**Problem**
Find the line containing "H13Te2N3O8 9.9" in the data below, then output that line and each one after it exactly, with nothing else.

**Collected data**
= = = =

Estimates, from a fitted model

Each compound, then its ML-estimated average atomic volume [Å³]
Sr₂Tl₂MoH₃Cl₃O₅ 17.4
Gd6Pt23 17.4
CClF₃ 16.9
NaBS₄Cl₄O₁₂ 17.4
NaScH2SO6 11.0
Sr₅La₃FO₉ [C222₁] 17.1
N8Sm7Ge10 17.0
NdSbCl6 28
SrTbCuS₃ 22
Nd₃Si₁₃Ru₄ 16.6
MgNaFeF₆ 12.5
YHgBi2Se4I3 32
Cs₂K₂PtC₄N₄O 23
O4SeBr4 23
Ca₃P₃ClO₁₀ [Pnma] 13.6
K₂Na₃Cd₈BP₈ 24
SFe₃C 10.8
MoCo₂Fe(PO₄)₃ [Imma] 11.7
H13Te2N3O8 9.9
Cs2KBi(ClBr2)2 38
Pd2W2C3 11.3
DyCo₁₂B₆ 10.0
Y₂Al₆Ge₃ 19.5
K₆Cd₅Cl₆ 30
Nd₃Se₃Ag₃SiO₅ 17.4
TbEu₃O₆ 15.4
NbSnTe2 27
ordered Ba₀.₆SrCa₀.₄Ge 34
MgH₁₀I₄N₂Br₄F₆ 18.1
ErCuTe₂FO₆ 14.4
MnCd₃ 19.5
LiH₅C₂Se₂O₃ 12.1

= = = =

**Written response**
H13Te2N3O8 9.9
Cs2KBi(ClBr2)2 38
Pd2W2C3 11.3
DyCo₁₂B₆ 10.0
Y₂Al₆Ge₃ 19.5
K₆Cd₅Cl₆ 30
Nd₃Se₃Ag₃SiO₅ 17.4
TbEu₃O₆ 15.4
NbSnTe2 27
ordered Ba₀.₆SrCa₀.₄Ge 34
MgH₁₀I₄N₂Br₄F₆ 18.1
ErCuTe₂FO₆ 14.4
MnCd₃ 19.5
LiH₅C₂Se₂O₃ 12.1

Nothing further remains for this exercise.